**What needs to be done**:
Please give back word for word the lines of the material below between the line containing "O -6.334 1.532 44.137" and the line containing "Sr -4.496 3.09 10.374", inclusive.

**Given data**:
Relaxed structures: Pnma SrHfO3(001) on Pn-3m Cu2O(110)

1 cell of SrHfO3(001) on 2 of Cu2O(110), with [100] along [1-10]; the film is strained by +4.1% and +3.8% in the plane and −2.9% along its normal. The learned potential PET-MAD placed the film on the substrate, for up to three pairs of terminations. DFT then relaxed up to 6 Å on each side of the interface, with the rest of the substrate held and the rest of the film rigid, and the same atoms of each slab alone.

The interface (64 Cu, 14 Hf, 74 O and 14 Sr atoms), relaxed in r2SCAN+rVV10:
166
Lattice="0 5.996 0 -8.4796 0 0 0 0 56" pbc="T T F"
Cu -6.662 3.002 6.994
Cu -2.422 3.002 6.994
O -8.43 3.002 7.647
O -4.191 3.002 7.647
O -6.235 0.005 7.676
O -1.995 0.005 7.676
Cu -5.117 1.411 7.805
Cu -0.877 1.411 7.805
Cu -5.115 4.595 7.809
Cu -0.875 4.595 7.809
Cu -7.337 0.005 9.123
Cu -3.097 0.005 9.123
Cu -7.556 2.997 9.31
Cu -3.316 2.997 9.31
O -8.429 0.005 10.623
O -4.189 0.005 10.623
Cu -5.24 1.518 10.666
Cu -1 1.518 10.666
O -6.327 3.004 10.69
O -2.087 3.004 10.69
Cu -5.236 4.486 10.661
Cu -0.996 4.486 10.661
Cu -7.42 0 12.145
Cu -3.18 0 12.145
Cu -7.42 2.998 12.145
Cu -3.18 2.998 12.145
O -6.36 0 13.644
O -2.12 0 13.644
Cu -5.3 1.499 13.644
Cu -1.06 1.499 13.644
O -4.24 2.998 13.644
O 0 2.998 13.644
Cu -5.3 4.497 13.644
Cu -1.06 4.497 13.644
Cu -7.42 0 15.143
Cu -3.18 0 15.143
Cu -7.42 2.998 15.143
Cu -3.18 2.998 15.143
O -4.24 0 16.642
O 0 0 16.642
Cu -5.3 1.499 16.642
Cu -1.06 1.499 16.642
O -6.36 2.998 16.642
O -2.12 2.998 16.642
Cu -5.3 4.497 16.642
Cu -1.06 4.497 16.642
Cu -7.42 0 18.141
Cu -3.18 0 18.141
Cu -7.42 2.998 18.141
Cu -3.18 2.998 18.141
O -6.36 0 19.64
O -2.12 0 19.64
Cu -5.3 1.499 19.64
Cu -1.06 1.499 19.64
O -4.24 2.998 19.64
O 0 2.998 19.64
Cu -5.3 4.497 19.64
Cu -1.06 4.497 19.64
Cu -7.42 0 21.139
Cu -3.18 0 21.139
Cu -7.42 2.998 21.139
Cu -3.18 2.998 21.139
O -4.24 0 22.638
O 0 0 22.638
Cu -5.3 1.499 22.638
Cu -1.06 1.499 22.638
O -6.36 2.998 22.638
O -2.12 2.998 22.638
Cu -5.3 4.497 22.638
Cu -1.06 4.497 22.638
Cu -7.42 0 24.137
Cu -3.18 0 24.137
Cu -7.42 2.998 24.137
Cu -3.18 2.998 24.137
O -6.147 5.982 25.441
Cu -5.13 1.547 25.524
Cu -0.897 1.546 25.517
O -1.925 5.984 25.45
Cu -5.117 4.458 25.577
Cu -0.886 4.463 25.571
O -8.261 3.01 25.804
O -4.014 3.006 25.813
Cu -7.506 0.047 26.679
Cu -3.288 0.046 26.692
Cu -7.534 3.325 27.542
Cu -3.292 3.33 27.552
O -0.459 0.46 27.812
O -4.684 0.441 27.884
Cu -5.473 2.094 28.411
Cu -1.235 2.105 28.388
Cu -5.614 4.916 28.428
Cu -1.365 4.918 28.36
Cu -3.291 0.712 29.031
Cu -7.59 0.763 29.003
O -6.53 3.5 29.195
O -2.253 3.516 29.192
O -6.631 0.904 30.513
O -2.248 0.915 30.485
Hf -6.597 2.772 31.329
Hf -2.392 2.769 31.321
O -4.477 2.861 31.367
Sr -0.293 5.613 31.431
O -0.238 2.997 31.551
Sr -4.538 5.951 31.556
O -2.488 4.61 32.447
O -6.494 4.601 32.459
O -6.442 1.648 33.046
O -2.505 1.651 33.044
O -0.253 5.929 33.896
Sr -4.486 3.028 34.053
Hf -6.645 5.844 34.144
Hf -2.353 5.844 34.142
Sr -0.253 2.654 34.153
O -4.492 5.761 34.334
O -6.857 4.147 35.335
O -2.132 4.137 35.324
O -6.901 1.137 35.748
O -2.09 1.123 35.759
O -4.493 2.722 36.614
Hf -6.615 2.833 36.943
Hf -2.374 2.834 36.944
Sr -0.258 5.625 36.88
Sr -4.494 0.045 37.008
O -0.258 2.934 37.272
O -6.328 4.529 38.141
O -2.662 4.543 38.128
O -6.334 1.532 38.543
O -2.658 1.546 38.554
O -0.259 5.928 39.412
Sr -4.494 3.041 39.678
Hf -6.616 5.831 39.741
Hf -2.376 5.832 39.74
Sr -0.256 2.627 39.804
O -4.493 5.726 40.069
O -6.899 4.135 40.935
O -2.094 4.12 40.923
O -6.901 1.137 41.342
O -2.09 1.123 41.352
O -4.493 2.722 42.207
Hf -6.615 2.833 42.537
Hf -2.374 2.834 42.537
Sr -0.258 5.625 42.474
Sr -4.494 0.045 42.602
O -0.258 2.934 42.865
O -6.328 4.529 43.734
O -2.662 4.543 43.722
O -6.334 1.532 44.137
O -2.658 1.546 44.148
O -0.256 5.94 45.063
Sr -4.499 3.073 45.23
Sr -0.258 2.598 45.383
Hf -6.603 5.863 45.363
Hf -2.394 5.867 45.362
O -4.495 5.702 45.647
O -6.786 3.965 46.318
O -2.209 3.965 46.313
O -6.786 0.97 47.079
O -2.205 0.972 47.079
O -4.495 2.637 47.927
Hf -6.629 3.013 48.008
Hf -2.366 3.014 48.006
O -0.256 2.798 48.169
Sr -4.498 5.89 48.206
Sr -0.259 5.691 48.281
O -6.534 4.639 49.029
O -2.453 4.641 49.029

The strained slab of Pnma SrHfO3(001) alone (14 Hf, 42 O and 14 Sr atoms), relaxed in r2SCAN+rVV10:
70
Lattice="0 5.996 0 -8.4796 0 0 0 0 32" pbc="T T F"
O -6.687 1.074 6.697
O -2.303 1.074 6.7
Sr -4.495 5.975 7.446
Sr -0.256 5.798 7.535
O -4.495 2.909 7.59
Hf -6.602 2.681 7.742
Hf -2.387 2.681 7.745
O -0.255 3.027 7.838
O -6.461 4.725 8.643
O -2.529 4.725 8.642
O -6.449 1.724 9.424
O -2.539 1.724 9.428
O -0.255 5.971 10.096
Sr -4.496 3.09 10.374
Hf -6.63 5.816 10.374
Hf -2.361 5.815 10.376
Sr -0.254 2.61 10.515
O -4.495 5.74 10.658
O -6.866 4.141 11.58
O -2.124 4.134 11.574
O -6.901 1.135 12.013
O -2.09 1.121 12.024
O -4.494 2.72 12.879
Sr -0.258 5.623 13.145
Hf -6.615 2.83 13.208
Hf -2.375 2.832 13.208
Sr -4.494 0.043 13.273
O -0.258 2.932 13.536
O -6.328 4.527 14.405
O -2.662 4.541 14.393
O -6.334 1.53 14.808
O -2.658 1.543 14.819
O -0.259 5.925 15.677
Sr -4.494 3.039 15.943
Hf -6.616 5.829 16.006
Hf -2.376 5.83 16.005
Sr -0.256 2.625 16.069
O -4.493 5.723 16.334
O -6.899 4.132 17.2
O -2.094 4.118 17.188
O -6.901 1.135 17.607
O -2.09 1.121 17.617
O -4.494 2.72 18.472
Sr -0.258 5.623 18.738
Hf -6.615 2.83 18.801
Hf -2.375 2.832 18.802
Sr -4.494 0.043 18.866
O -0.258 2.932 19.13
O -6.328 4.527 19.999
O -2.662 4.541 19.987
O -6.334 1.53 20.402
O -2.658 1.543 20.413
O -0.256 5.938 21.328
Sr -4.499 3.071 21.494
Sr -0.258 2.595 21.647
Hf -6.603 5.861 21.628
Hf -2.394 5.864 21.627
O -4.496 5.7 21.912
O -6.786 3.963 22.583
O -2.209 3.963 22.578
O -6.786 0.968 23.344
O -2.205 0.969 23.344
O -4.496 2.635 24.192
Hf -6.63 3.01 24.273
Hf -2.366 3.012 24.271
O -0.256 2.796 24.433
Sr -0.259 5.688 24.546
Sr -4.498 5.888 24.471
O -6.534 4.637 25.294
O -2.453 4.639 25.294

The interface (64 Cu, 14 Hf, 74 O and 14 Sr atoms), relaxed in r2SCAN+rVV10:
166
Lattice="0 5.996 0 -8.4796 0 0 0 0 56" pbc="T T F"
Cu -6.662 3.002 6.883
Cu -2.422 3.002 6.883
O -8.43 3.002 7.536
O -4.191 3.002 7.536
O -6.235 0.005 7.565
O -1.995 0.005 7.565
Cu -5.117 1.411 7.694
Cu -0.877 1.411 7.694
Cu -5.115 4.595 7.698
Cu -0.875 4.595 7.698
Cu -7.337 0.005 9.012
Cu -3.097 0.005 9.012
Cu -7.556 2.997 9.199
Cu -3.316 2.997 9.199
O -8.429 0.005 10.512
O -4.189 0.005 10.512
Cu -5.236 4.486 10.55
Cu -0.996 4.486 10.55
Cu -5.24 1.518 10.555
Cu -1 1.518 10.555
O -6.327 3.004 10.579
O -2.087 3.004 10.579
Cu -7.42 0 12.034
Cu -3.18 0 12.034
Cu -7.42 2.998 12.034
Cu -3.18 2.998 12.034
O -6.36 0 13.533
O -2.12 0 13.533
Cu -5.3 1.499 13.533
Cu -1.06 1.499 13.533
O -4.24 2.998 13.533
O 0 2.998 13.533
Cu -5.3 4.497 13.533
Cu -1.06 4.497 13.533
Cu -7.42 0 15.032
Cu -3.18 0 15.032
Cu -7.42 2.998 15.032
Cu -3.18 2.998 15.032
O -4.24 0 16.531
O 0 0 16.531
Cu -5.3 1.499 16.531
Cu -1.06 1.499 16.531
O -6.36 2.998 16.531
O -2.12 2.998 16.531
Cu -5.3 4.497 16.531
Cu -1.06 4.497 16.531
Cu -7.42 0 18.03
Cu -3.18 0 18.03
Cu -7.42 2.998 18.03
Cu -3.18 2.998 18.03
O -6.36 0 19.529
O -2.12 0 19.529
Cu -5.3 1.499 19.529
Cu -1.06 1.499 19.529
O -4.24 2.998 19.529
O 0 2.998 19.529
Cu -5.3 4.497 19.529
Cu -1.06 4.497 19.529
Cu -7.42 0 21.028
Cu -3.18 0 21.028
Cu -7.42 2.998 21.028
Cu -3.18 2.998 21.028
O -4.24 0 22.527
O 0 0 22.527
Cu -5.3 1.499 22.527
Cu -1.06 1.499 22.527
O -6.36 2.998 22.527
O -2.12 2.998 22.527
Cu -5.3 4.497 22.527
Cu -1.06 4.497 22.527
Cu -7.42 0 24.026
Cu -3.18 0 24.026
Cu -7.42 2.998 24.026
Cu -3.18 2.998 24.026
O -1.941 0.074 25.356
Cu -0.934 1.628 25.427
Cu -5.172 4.378 25.438
O -6.183 5.93 25.359
Cu -5.135 1.45 25.454
Cu -0.893 4.556 25.456
O -4.051 2.92 25.668
O -8.293 3.084 25.666
Cu -7.527 0.201 26.587
Cu -3.28 5.818 26.589
Cu -7.506 2.957 27.381
Cu -3.284 3.051 27.397
O -0.394 0.338 27.871
O -4.614 5.696 27.878
Cu -5.638 1.224 28.265
Cu -1.416 4.807 28.282
Cu -1.235 1.946 28.366
Cu -5.479 4.097 28.358
Cu -3.294 0.491 28.914
Cu -7.566 5.568 28.919
O -6.549 2.647 29.012
O -2.326 3.377 29.031
O -2.478 0.995 30.441
O -6.668 5.016 30.368
Hf -2.451 2.89 31.197
Hf -6.725 3.124 31.184
O -0.289 2.824 31.259
O -4.534 3.13 31.401
Sr -4.615 5.88 31.407
Sr -0.344 0.158 31.485
O -2.253 4.698 32.371
O -6.642 1.347 32.489
O -6.849 4.302 32.817
O -2.356 1.778 32.941
O -4.536 5.951 33.863
Sr -4.588 2.916 34.02
Sr -0.422 3.179 33.961
Hf -2.471 0.002 34.064
Hf -6.649 5.955 34.087
O -0.302 5.987 34.241
O -2.613 4.262 35.217
O -6.361 4.359 35.382
O -6.387 1.283 35.661
O -2.719 1.269 35.672
O -0.315 2.868 36.527
Sr -4.551 5.771 36.793
Sr -0.315 0.191 36.921
Hf -6.673 2.978 36.856
Hf -2.434 2.98 36.857
O -4.55 3.08 37.185
O -2.147 4.689 38.042
O -6.96 4.675 38.054
O -6.955 1.678 38.457
O -2.15 1.691 38.468
O -4.55 0.077 39.326
Sr -0.314 3.187 39.591
Sr -4.553 2.773 39.717
Hf -6.672 5.977 39.654
Hf -2.433 5.978 39.654
O -0.315 5.871 39.983
O -6.389 4.28 40.848
O -2.715 4.266 40.836
O -6.387 1.283 41.255
O -2.719 1.269 41.266
O -0.315 2.868 42.121
Hf -6.673 2.978 42.45
Sr -4.551 5.771 42.387
Sr -0.315 0.191 42.515
Hf -2.434 2.98 42.45
O -4.55 3.08 42.778
O -6.96 4.675 43.648
O -2.147 4.689 43.635
O -6.955 1.678 44.05
O -2.15 1.691 44.061
O -4.533 5.962 44.944
Sr -0.306 3.155 45.223
Hf -2.423 0.023 45.268
Sr -4.555 2.861 45.295
Hf -6.677 5.952 45.257
O -0.309 5.932 45.559
O -2.558 4.127 46.261
O -6.256 1.532 46.541
O -6.545 4.551 46.766
O -2.654 1.164 46.989
O -0.302 2.812 47.865
Hf -2.446 3.208 47.974
Sr -0.361 0.094 48.128
Hf -6.602 2.656 48.06
Sr -4.592 5.871 48.139
O -4.548 3.095 48.216
O -2.314 4.848 48.967
O -6.698 1.052 49.126

The strained slab of Pnma SrHfO3(001) alone (14 Hf, 42 O and 14 Sr atoms), relaxed in r2SCAN+rVV10:
70
Lattice="0 5.996 0 -8.4796 0 0 0 0 32" pbc="T T F"
O -2.555 1.138 6.635
O -6.704 4.853 6.561
Sr -0.291 0.099 7.471
O -0.315 2.83 7.496
Sr -4.561 5.897 7.513
Hf -2.446 2.76 7.643
Hf -6.734 3.241 7.605
O -4.557 3.129 7.741
O -2.216 4.799 8.614
O -6.702 1.254 8.736
O -6.937 4.253 9.22
O -2.362 1.84 9.351
O -4.538 5.96 10.083
Sr -0.422 3.162 10.331
Hf -2.461 5.96 10.338
Sr -4.589 2.894 10.395
Hf -6.659 5.981 10.371
O -0.308 5.988 10.602
O -2.628 4.254 11.504
O -6.332 4.368 11.696
O -6.39 1.287 11.964
O -2.722 1.274 11.975
O -0.318 2.872 12.83
Sr -4.554 5.775 13.096
Sr -0.318 0.195 13.224
Hf -6.676 2.983 13.159
Hf -2.437 2.984 13.16
O -4.553 3.084 13.488
O -2.15 4.693 14.345
O -6.963 4.679 14.357
O -6.957 1.682 14.76
O -2.153 1.696 14.771
O -4.553 0.082 15.629
Sr -0.317 3.191 15.894
Sr -4.556 2.777 16.02
Hf -6.675 5.981 15.957
Hf -2.436 5.982 15.957
O -0.318 5.875 16.286
O -2.718 4.27 17.139
O -6.392 4.285 17.151
O -6.39 1.287 17.558
O -2.722 1.274 17.569
O -0.318 2.872 18.424
Sr -4.554 5.775 18.69
Sr -0.318 0.195 18.818
Hf -6.676 2.983 18.753
Hf -2.437 2.984 18.753
O -4.553 3.084 19.081
O -2.15 4.693 19.938
O -6.963 4.679 19.95
O -6.957 1.682 20.353
O -2.153 1.696 20.364
O -4.536 5.966 21.247
Sr -0.309 3.159 21.526
Hf -2.425 0.028 21.571
Sr -4.558 2.865 21.598
Hf -6.68 5.957 21.56
O -0.312 5.937 21.862
O -2.561 4.132 22.564
O -6.259 1.536 22.844
O -6.548 4.555 23.069
O -2.657 1.168 23.293
O -0.305 2.816 24.168
Hf -2.449 3.213 24.277
Sr -0.363 0.099 24.431
Hf -6.605 2.661 24.363
Sr -4.595 5.875 24.442
O -4.551 3.1 24.519
O -2.317 4.852 25.27
O -6.701 1.056 25.429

**Answer to the problem**:
O -6.334 1.532 44.137
O -2.658 1.546 44.148
O -0.256 5.94 45.063
Sr -4.499 3.073 45.23
Sr -0.258 2.598 45.383
Hf -6.603 5.863 45.363
Hf -2.394 5.867 45.362
O -4.495 5.702 45.647
O -6.786 3.965 46.318
O -2.209 3.965 46.313
O -6.786 0.97 47.079
O -2.205 0.972 47.079
O -4.495 2.637 47.927
Hf -6.629 3.013 48.008
Hf -2.366 3.014 48.006
O -0.256 2.798 48.169
Sr -4.498 5.89 48.206
Sr -0.259 5.691 48.281
O -6.534 4.639 49.029
O -2.453 4.641 49.029

The strained slab of Pnma SrHfO3(001) alone (14 Hf, 42 O and 14 Sr atoms), relaxed in r2SCAN+rVV10:
70
Lattice="0 5.996 0 -8.4796 0 0 0 0 32" pbc="T T F"
O -6.687 1.074 6.697
O -2.303 1.074 6.7
Sr -4.495 5.975 7.446
Sr -0.256 5.798 7.535
O -4.495 2.909 7.59
Hf -6.602 2.681 7.742
Hf -2.387 2.681 7.745
O -0.255 3.027 7.838
O -6.461 4.725 8.643
O -2.529 4.725 8.642
O -6.449 1.724 9.424
O -2.539 1.724 9.428
O -0.255 5.971 10.096
Sr -4.496 3.09 10.374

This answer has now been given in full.